Aim of the task: Look through the material below and give the number of lines holding "state", with no other words.

*** Opening Data for the task ***

# Simulated properties of Rb3Er2Cl3O12, polymorph S9 (part 2 of 2)

The nominal charges in Rb3Er2Cl3O12 are Rb +1, Er +3, Cl +5 and O -2. A structure search gave the polymorphs and their orderings their names. “The learned potential” is the interatomic potential of that search. PET-MAD and PET-OMat are open learned potentials, and are named wherever they're used. These logs supplement a report on the compound, whose other calculations supply the inputs that aren't derived here.

S9, an ordered state, as relaxed in r²SCAN+rVV10 with no U, in fractional coordinates:
P1; a 6.331, b 6.600, c 19.667, α 92.4, β 95.7, γ 99.2
Rb 0.570 0.091 0.288
Rb 0.051 0.118 0.934
Rb 0.422 0.968 0.787
Rb 0.502 0.542 0.952
Rb 0.115 0.652 0.270
Rb 0.906 0.494 0.769
Er 0.101 0.184 0.129
Er 0.516 0.016 0.093
Er 0.067 0.664 0.077
Er 0.550 0.537 0.145
Cl 0.916 0.993 0.767
Cl 0.619 0.599 0.289
Cl 0.000 0.608 0.933
Cl 0.408 0.466 0.787
Cl 0.555 0.055 0.952
Cl 0.064 0.140 0.269
O 0.721 0.758 0.071
O 0.824 0.871 0.138
O 0.436 0.225 0.168
O 0.591 0.076 0.592
O 0.118 0.322 0.582
O 0.183 0.976 0.054
O 0.909 0.947 0.418
O 0.389 0.322 0.412
O 0.549 0.160 0.643
O 0.840 0.001 0.470
O 0.352 0.261 0.467
O 0.058 0.296 0.638
O 0.793 0.329 0.084
O 0.895 0.442 0.151
O 0.353 0.771 0.154
O 0.581 0.588 0.582
O 0.081 0.839 0.592
O 0.263 0.430 0.069
O 0.852 0.510 0.466
O 0.370 0.829 0.412
O 0.643 0.644 0.641
O 0.931 0.441 0.418
O 0.343 0.765 0.468
O 0.174 0.771 0.641
Rb has 1 to 4 O at 2.66–3.60 Å (uncounted ones from 3.22); Er has 6 O at 2.12–2.57 Å (uncounted ones from 2.60); O–O contacts of 1.21–1.51 Å.
By those neighbours, the Rb polyhedra share corners with one another and form isolated groups and chains; the Er polyhedra share edges with one another and form sheets; no two Cl share an anion. All the bonds between cations and anions together form isolated groups, chains and sheets.

A calculation below may use another cell or other axes, or relax the structure again.

## Native point defects in polymorph S9 of Rb₃Er₂Cl₃O₁₂

### The set-up

The host is state S9. Its space group is P1, with 40 atoms in its smallest cell.

Each defect is put in a supercell of 120 atoms, whose edges are 9.85, 13.31 and 19.67 Å and whose angles are 96.6°, 92.0° and 70.7°. A defect lies 9.85 Å from its nearest image. The supercell's vectors are the rows (1, −1, 0), (2, 1, 0) and (0, 0, 1) in the small cell's. The cell is held at the perfect crystal's size and shape, as suits a dilute defect, and all the atoms move, with no symmetry imposed.

The energies are from VASP in r²SCAN+rVV10, with plane waves to 420 eV and lighter PAW datasets than the crystal's own relaxation had, as is usual for supercells. The supercell has one k-point, (0.230, 0.353, 0.458), chosen so that the waves of the shortest lattice vectors are small there, which is meant to average a defect level's dispersion. A second point, (0.147, −0.397, 0.500), is used to measure the error of that choice. VASP's output for the small cell, with these settings, ended as follows.

```
       N       E                     dE             d eps       ncg     rms          rms(c)
...
DAV:  19    -0.451971906850E+03    0.63325E-02   -0.88407E-03 23250   0.514E-01    0.152E-01
DAV:  20    -0.451971733807E+03    0.17304E-03   -0.60645E-03 22827   0.238E-01    0.999E-02
DAV:  21    -0.451971579400E+03    0.15441E-03   -0.79161E-04 22368   0.136E-01    0.844E-02
DAV:  22    -0.451971375642E+03    0.20376E-03   -0.22333E-04 18597   0.924E-02    0.426E-02
DAV:  23    -0.451971317013E+03    0.58629E-04   -0.23997E-04 19011   0.673E-02    0.343E-02
DAV:  24    -0.451971281142E+03    0.35871E-04   -0.30174E-05 12873   0.509E-02    0.209E-02
DAV:  25    -0.451971249661E+03    0.31482E-04   -0.87995E-05 14592   0.584E-02    0.128E-02
DAV:  26    -0.451971235735E+03    0.13926E-04   -0.28615E-05 11271   0.498E-02
   1 F= -.45197124E+03 E0= -.45197123E+03  d E =-.336097E-05  mag=    12.0000

  free  energy   TOTEN  =      -451.97123573 eV
  energy  without entropy=     -451.97123237  energy(sigma->0) =     -451.97123405
```

The perfect supercell's runs took 95 min of wall time on 16 CPU cores. VASP's last iterations for it, and its energy in eV, were these.

```
       N       E                     dE             d eps       ncg     rms          rms(c)
...
DAV:   3    -0.135595904026E+04    0.53960E-01   -0.70188E-02  2800   0.916E-01    0.123E+00
DAV:   4    -0.135594339348E+04    0.15647E-01   -0.65320E-02  2688   0.654E-01    0.747E-01
DAV:   5    -0.135593909536E+04    0.42981E-02   -0.23606E-02  2800   0.481E-01    0.423E-01
DAV:   6    -0.135593931361E+04   -0.21824E-03   -0.77085E-03  2600   0.258E-01    0.220E-01
DAV:   7    -0.135593884177E+04    0.47184E-03   -0.19615E-03  1624   0.170E-01    0.179E-01
DAV:   8    -0.135593881198E+04    0.29788E-04   -0.28530E-04   880   0.128E-01
   1 F= -.13559388E+04 E0= -.13559388E+04  d E =-.769984E-07  mag=    36.0000

  free  energy   TOTEN  =     -1355.93881198 eV
  energy  without entropy=    -1355.93881190  energy(sigma->0) =    -1355.93881194
```

With the second sampling of k, which measures the error of the first, it gave this.

```
   1 F= -.13559691E+04 E0= -.13559691E+04  d E =-.213230E-07  mag=    35.9989
```

Its levels round the gap, in eV, were these.

```
 spin component 1
 k-point     1 :       0.2300    0.3530    0.4580
  band No.  band energies     occupation
    409      -1.0527      1.00000
    410      -0.9876      1.00000
    411      -0.9282      1.00000
    412      -0.8927      1.00000
    413      -0.8157      1.00000
    414      -0.7129      1.00000
    415      -0.3453      0.00000
    416      -0.3412      0.00000
    417      -0.3306      0.00000
    418      -0.2560      0.00000
    419      -0.2533      0.00000
    420      -0.2463      0.00000
 spin component 2
 k-point     1 :       0.2300    0.3530    0.4580
  band No.  band energies     occupation
    373      -1.0506      1.00000
    374      -0.9835      1.00000
    375      -0.9239      1.00000
    376      -0.8885      1.00000
    377      -0.8115      1.00000
    378      -0.7086      1.00000
    379      -0.5700      0.00000
    380      -0.5567      0.00000
    381      -0.5285      0.00000
    382      -0.4754      0.00000
    383      -0.4594      0.00000
    384      -0.4542      0.00000
```

It printed this electrostatic potential at each atom, as an electron's energy in eV. Its atoms are O 1 to 72, Cl 73 to 90, Rb 91 to 108 and Er 109 to 120.

```
       1 -79.5859       2 -79.5379       3 -76.9695       4 -83.5216       5 -83.4335
       6 -76.9408       7 -83.4516       8 -83.3818       9 -83.5322      10 -83.4341
      11 -83.3737      12 -83.4686      13 -79.5456      14 -79.5973      15 -76.7233
      16 -83.4306      17 -83.5852      18 -76.7279      19 -83.4330      20 -83.6916
      21 -83.4374      22 -83.4428      23 -83.6816      24 -83.5950      25 -79.5878
      26 -79.5359      27 -76.9495      28 -83.5220      29 -83.4372      30 -76.9496
      31 -83.4534      32 -83.3786      33 -83.5287      34 -83.4414      35 -83.3736
      36 -83.4713      37 -79.5388      38 -79.5906      39 -76.7350      40 -83.4394
      41 -83.5909      42 -76.7242      43 -83.4343      44 -83.7003      45 -83.4471
      46 -83.4504      47 -83.6900      48 -83.6056      49 -79.5812      50 -79.5342
      51 -76.9622      52 -83.5265      53 -83.4391      54 -76.9645      55 -83.4434
      56 -83.3823      57 -83.5385      58 -83.4440      59 -83.3748      60 -83.4747
      61 -79.5410      62 -79.5934      63 -76.7289      64 -83.4315      65 -83.5837
      66 -76.7186      67 -83.4317      68 -83.6988      69 -83.4418      70 -83.4399
      71 -83.6852      72 -83.6084      73 -97.5589      74 -97.8069      75 -97.8994
      76 -97.6181      77 -97.9675      78 -97.8138      79 -97.5650      80 -97.8099
      81 -97.8994      82 -97.6168      83 -97.9636      84 -97.8129      85 -97.5574
      86 -97.8060      87 -97.8991      88 -97.6189      89 -97.9659      90 -97.8167
      91 -16.5056      92 -16.3505      93 -17.0108      94 -16.5086      95 -16.7735
      96 -16.9633      97 -16.5027      98 -16.3508      99 -17.0146     100 -16.5064
     101 -16.7801     102 -16.9663     103 -16.5047     104 -16.3494     105 -17.0164
     106 -16.5068     107 -16.7763     108 -16.9658     109 -40.3718     110 -40.3956
     111 -40.1866     112 -40.1672     113 -40.3676     114 -40.3879     115 -40.1851
     116 -40.1665     117 -40.3698     118 -40.3945     119 -40.1871     120 -40.1665
```

With these settings the largest force in the small cell was 1.329 eV/Å, so its atoms were relaxed again, which left 0.024 eV/Å on a 4×4×2 mesh. All the work on the small cell took 149 min of wall time on 60 CPU cores. The perfect supercell's energy is −1355.9388 eV, or −11.2995 eV per atom, against −451.9712/40 = −11.2993 from the small cell on that mesh. Defects are compared with the perfect supercell, and the second sampling shows how much of that difference cancels. The 4f electrons of Er are held in the core. The ions' moments start with 14 O up and 2 O down in the cell of 40 atoms, an order taken from the study of its magnetism. No Hubbard term is added.

A defect's formation energy is

E_f = E_defect − E_perfect + E_corr − Σ n_i μ_i + q (E_v + E_F),

where n_i atoms of element i are added from a reservoir at the chemical potential μ_i, q is the defect's charge, E_v is the top of the valence band, E_F is the Fermi level above it, and E_corr removes what the charge owes to the cell's finite size. The sections that follow find each term.

### The band edges and the screening

These are the small cell's levels, in eV, at the k-points that hold the valence band's top and the conduction band's bottom.

```
 spin component 2
 k-point     1 :       0.5000    0.0000    0.0000
  band No.  band energies     occupation
    123      -1.4068      1.00000
    124      -1.2288      1.00000
    125      -0.9565      1.00000
    126      -0.7043      0.99984
    127      -0.6051      0.00032
    128      -0.4712      0.00000
    129      -0.3587      0.00000

 spin component 2
 k-point    13 :       0.5000    0.0000    0.5000
  band No.  band energies     occupation
    124      -1.2288      1.00000
    125      -0.9566      1.00000
    126      -0.7046      0.99989
    127      -0.6059      0.00049
    128      -0.4719      0.00000
    129      -0.3590      0.00000
    130      -0.3259      0.00000
```

In the small cell the valence band's top is at −0.704 eV and the conduction band's bottom at −0.606 eV, from the cell's mean electrostatic potential. That is a gap of 0.10 eV, against 0.25 eV with the fuller PAW datasets and cutoff of the crystal's own relaxation, where the spins were also parallel.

*** Closing Data for the task ***

Exercise result: 2